Task to carry out :: Write the data below out again, exactly as each line reads.

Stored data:
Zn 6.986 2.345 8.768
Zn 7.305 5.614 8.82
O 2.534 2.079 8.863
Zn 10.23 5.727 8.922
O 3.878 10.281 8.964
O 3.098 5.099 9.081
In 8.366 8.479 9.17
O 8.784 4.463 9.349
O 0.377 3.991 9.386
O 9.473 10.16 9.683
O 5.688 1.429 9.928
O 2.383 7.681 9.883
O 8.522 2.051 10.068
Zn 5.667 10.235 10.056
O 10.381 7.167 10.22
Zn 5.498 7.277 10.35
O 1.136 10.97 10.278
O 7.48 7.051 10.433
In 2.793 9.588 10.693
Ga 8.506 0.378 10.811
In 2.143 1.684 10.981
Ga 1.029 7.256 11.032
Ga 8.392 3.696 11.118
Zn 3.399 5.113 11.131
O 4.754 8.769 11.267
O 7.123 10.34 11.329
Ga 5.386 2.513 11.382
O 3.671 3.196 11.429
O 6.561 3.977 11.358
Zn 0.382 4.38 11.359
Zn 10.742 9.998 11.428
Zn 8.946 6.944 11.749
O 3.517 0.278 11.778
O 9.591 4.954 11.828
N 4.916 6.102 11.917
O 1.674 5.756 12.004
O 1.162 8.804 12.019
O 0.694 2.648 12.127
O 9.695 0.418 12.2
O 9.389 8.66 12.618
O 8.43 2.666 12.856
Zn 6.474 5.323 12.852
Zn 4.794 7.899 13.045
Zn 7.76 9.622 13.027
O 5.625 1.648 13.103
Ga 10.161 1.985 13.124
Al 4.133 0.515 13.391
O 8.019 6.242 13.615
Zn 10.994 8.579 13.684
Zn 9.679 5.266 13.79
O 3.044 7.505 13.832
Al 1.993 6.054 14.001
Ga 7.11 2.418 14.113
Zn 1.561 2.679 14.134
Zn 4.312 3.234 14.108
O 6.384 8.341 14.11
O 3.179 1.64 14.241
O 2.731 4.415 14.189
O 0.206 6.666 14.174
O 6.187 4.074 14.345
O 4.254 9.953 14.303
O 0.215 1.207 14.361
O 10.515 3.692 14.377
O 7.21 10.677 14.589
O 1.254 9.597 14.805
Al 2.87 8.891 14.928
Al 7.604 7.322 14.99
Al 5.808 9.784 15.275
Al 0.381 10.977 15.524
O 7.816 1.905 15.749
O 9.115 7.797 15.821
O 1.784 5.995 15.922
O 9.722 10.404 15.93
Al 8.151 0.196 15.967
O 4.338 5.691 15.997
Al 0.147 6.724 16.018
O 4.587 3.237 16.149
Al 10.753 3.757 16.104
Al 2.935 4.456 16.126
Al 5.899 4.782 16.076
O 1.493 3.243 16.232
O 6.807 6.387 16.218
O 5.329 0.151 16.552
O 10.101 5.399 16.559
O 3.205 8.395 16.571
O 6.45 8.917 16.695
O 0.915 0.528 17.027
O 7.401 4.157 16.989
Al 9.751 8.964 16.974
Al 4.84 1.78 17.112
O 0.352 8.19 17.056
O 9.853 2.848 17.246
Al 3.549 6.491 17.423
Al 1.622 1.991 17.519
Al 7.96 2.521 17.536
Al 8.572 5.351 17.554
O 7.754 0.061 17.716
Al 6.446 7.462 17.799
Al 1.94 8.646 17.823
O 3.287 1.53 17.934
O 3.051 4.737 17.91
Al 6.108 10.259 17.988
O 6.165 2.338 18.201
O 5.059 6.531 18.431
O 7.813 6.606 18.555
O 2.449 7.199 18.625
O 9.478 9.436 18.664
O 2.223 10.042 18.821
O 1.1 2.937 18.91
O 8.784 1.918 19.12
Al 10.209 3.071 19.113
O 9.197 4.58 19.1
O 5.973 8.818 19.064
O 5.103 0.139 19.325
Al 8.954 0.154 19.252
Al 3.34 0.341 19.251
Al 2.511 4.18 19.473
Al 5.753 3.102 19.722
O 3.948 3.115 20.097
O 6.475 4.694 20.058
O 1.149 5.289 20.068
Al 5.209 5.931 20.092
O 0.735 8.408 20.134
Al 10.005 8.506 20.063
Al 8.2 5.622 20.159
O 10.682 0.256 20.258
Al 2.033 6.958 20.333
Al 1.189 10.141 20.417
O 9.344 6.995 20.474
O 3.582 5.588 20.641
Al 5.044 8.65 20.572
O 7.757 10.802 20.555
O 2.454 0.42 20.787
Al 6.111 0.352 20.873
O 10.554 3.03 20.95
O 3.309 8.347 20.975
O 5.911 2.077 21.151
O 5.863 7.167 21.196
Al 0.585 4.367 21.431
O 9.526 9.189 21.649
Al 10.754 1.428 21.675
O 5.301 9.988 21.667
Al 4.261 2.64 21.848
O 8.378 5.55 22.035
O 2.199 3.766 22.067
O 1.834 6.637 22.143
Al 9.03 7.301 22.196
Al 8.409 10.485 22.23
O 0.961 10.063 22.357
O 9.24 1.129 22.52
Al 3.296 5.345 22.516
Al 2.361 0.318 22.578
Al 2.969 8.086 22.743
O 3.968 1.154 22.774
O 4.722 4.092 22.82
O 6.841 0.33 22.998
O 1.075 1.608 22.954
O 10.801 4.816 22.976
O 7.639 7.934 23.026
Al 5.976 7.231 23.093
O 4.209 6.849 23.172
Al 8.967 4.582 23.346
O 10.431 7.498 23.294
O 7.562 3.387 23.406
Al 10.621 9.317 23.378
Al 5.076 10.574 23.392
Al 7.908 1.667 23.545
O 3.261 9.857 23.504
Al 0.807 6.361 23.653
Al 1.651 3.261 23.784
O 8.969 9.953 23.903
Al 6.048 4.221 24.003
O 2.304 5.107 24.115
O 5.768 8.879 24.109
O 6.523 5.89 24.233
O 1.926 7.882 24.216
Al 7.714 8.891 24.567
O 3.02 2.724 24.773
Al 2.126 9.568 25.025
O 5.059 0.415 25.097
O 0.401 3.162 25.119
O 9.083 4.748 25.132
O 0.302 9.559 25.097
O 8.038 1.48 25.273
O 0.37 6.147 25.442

Completed exercise ::
Zn 6.986 2.345 8.768
Zn 7.305 5.614 8.82
O 2.534 2.079 8.863
Zn 10.23 5.727 8.922
O 3.878 10.281 8.964
O 3.098 5.099 9.081
In 8.366 8.479 9.17
O 8.784 4.463 9.349
O 0.377 3.991 9.386
O 9.473 10.16 9.683
O 5.688 1.429 9.928
O 2.383 7.681 9.883
O 8.522 2.051 10.068
Zn 5.667 10.235 10.056
O 10.381 7.167 10.22
Zn 5.498 7.277 10.35
O 1.136 10.97 10.278
O 7.48 7.051 10.433
In 2.793 9.588 10.693
Ga 8.506 0.378 10.811
In 2.143 1.684 10.981
Ga 1.029 7.256 11.032
Ga 8.392 3.696 11.118
Zn 3.399 5.113 11.131
O 4.754 8.769 11.267
O 7.123 10.34 11.329
Ga 5.386 2.513 11.382
O 3.671 3.196 11.429
O 6.561 3.977 11.358
Zn 0.382 4.38 11.359
Zn 10.742 9.998 11.428
Zn 8.946 6.944 11.749
O 3.517 0.278 11.778
O 9.591 4.954 11.828
N 4.916 6.102 11.917
O 1.674 5.756 12.004
O 1.162 8.804 12.019
O 0.694 2.648 12.127
O 9.695 0.418 12.2
O 9.389 8.66 12.618
O 8.43 2.666 12.856
Zn 6.474 5.323 12.852
Zn 4.794 7.899 13.045
Zn 7.76 9.622 13.027
O 5.625 1.648 13.103
Ga 10.161 1.985 13.124
Al 4.133 0.515 13.391
O 8.019 6.242 13.615
Zn 10.994 8.579 13.684
Zn 9.679 5.266 13.79
O 3.044 7.505 13.832
Al 1.993 6.054 14.001
Ga 7.11 2.418 14.113
Zn 1.561 2.679 14.134
Zn 4.312 3.234 14.108
O 6.384 8.341 14.11
O 3.179 1.64 14.241
O 2.731 4.415 14.189
O 0.206 6.666 14.174
O 6.187 4.074 14.345
O 4.254 9.953 14.303
O 0.215 1.207 14.361
O 10.515 3.692 14.377
O 7.21 10.677 14.589
O 1.254 9.597 14.805
Al 2.87 8.891 14.928
Al 7.604 7.322 14.99
Al 5.808 9.784 15.275
Al 0.381 10.977 15.524
O 7.816 1.905 15.749
O 9.115 7.797 15.821
O 1.784 5.995 15.922
O 9.722 10.404 15.93
Al 8.151 0.196 15.967
O 4.338 5.691 15.997
Al 0.147 6.724 16.018
O 4.587 3.237 16.149
Al 10.753 3.757 16.104
Al 2.935 4.456 16.126
Al 5.899 4.782 16.076
O 1.493 3.243 16.232
O 6.807 6.387 16.218
O 5.329 0.151 16.552
O 10.101 5.399 16.559
O 3.205 8.395 16.571
O 6.45 8.917 16.695
O 0.915 0.528 17.027
O 7.401 4.157 16.989
Al 9.751 8.964 16.974
Al 4.84 1.78 17.112
O 0.352 8.19 17.056
O 9.853 2.848 17.246
Al 3.549 6.491 17.423
Al 1.622 1.991 17.519
Al 7.96 2.521 17.536
Al 8.572 5.351 17.554
O 7.754 0.061 17.716
Al 6.446 7.462 17.799
Al 1.94 8.646 17.823
O 3.287 1.53 17.934
O 3.051 4.737 17.91
Al 6.108 10.259 17.988
O 6.165 2.338 18.201
O 5.059 6.531 18.431
O 7.813 6.606 18.555
O 2.449 7.199 18.625
O 9.478 9.436 18.664
O 2.223 10.042 18.821
O 1.1 2.937 18.91
O 8.784 1.918 19.12
Al 10.209 3.071 19.113
O 9.197 4.58 19.1
O 5.973 8.818 19.064
O 5.103 0.139 19.325
Al 8.954 0.154 19.252
Al 3.34 0.341 19.251
Al 2.511 4.18 19.473
Al 5.753 3.102 19.722
O 3.948 3.115 20.097
O 6.475 4.694 20.058
O 1.149 5.289 20.068
Al 5.209 5.931 20.092
O 0.735 8.408 20.134
Al 10.005 8.506 20.063
Al 8.2 5.622 20.159
O 10.682 0.256 20.258
Al 2.033 6.958 20.333
Al 1.189 10.141 20.417
O 9.344 6.995 20.474
O 3.582 5.588 20.641
Al 5.044 8.65 20.572
O 7.757 10.802 20.555
O 2.454 0.42 20.787
Al 6.111 0.352 20.873
O 10.554 3.03 20.95
O 3.309 8.347 20.975
O 5.911 2.077 21.151
O 5.863 7.167 21.196
Al 0.585 4.367 21.431
O 9.526 9.189 21.649
Al 10.754 1.428 21.675
O 5.301 9.988 21.667
Al 4.261 2.64 21.848
O 8.378 5.55 22.035
O 2.199 3.766 22.067
O 1.834 6.637 22.143
Al 9.03 7.301 22.196
Al 8.409 10.485 22.23
O 0.961 10.063 22.357
O 9.24 1.129 22.52
Al 3.296 5.345 22.516
Al 2.361 0.318 22.578
Al 2.969 8.086 22.743
O 3.968 1.154 22.774
O 4.722 4.092 22.82
O 6.841 0.33 22.998
O 1.075 1.608 22.954
O 10.801 4.816 22.976
O 7.639 7.934 23.026
Al 5.976 7.231 23.093
O 4.209 6.849 23.172
Al 8.967 4.582 23.346
O 10.431 7.498 23.294
O 7.562 3.387 23.406
Al 10.621 9.317 23.378
Al 5.076 10.574 23.392
Al 7.908 1.667 23.545
O 3.261 9.857 23.504
Al 0.807 6.361 23.653
Al 1.651 3.261 23.784
O 8.969 9.953 23.903
Al 6.048 4.221 24.003
O 2.304 5.107 24.115
O 5.768 8.879 24.109
O 6.523 5.89 24.233
O 1.926 7.882 24.216
Al 7.714 8.891 24.567
O 3.02 2.724 24.773
Al 2.126 9.568 25.025
O 5.059 0.415 25.097
O 0.401 3.162 25.119
O 9.083 4.748 25.132
O 0.302 9.559 25.097
O 8.038 1.48 25.273
O 0.37 6.147 25.442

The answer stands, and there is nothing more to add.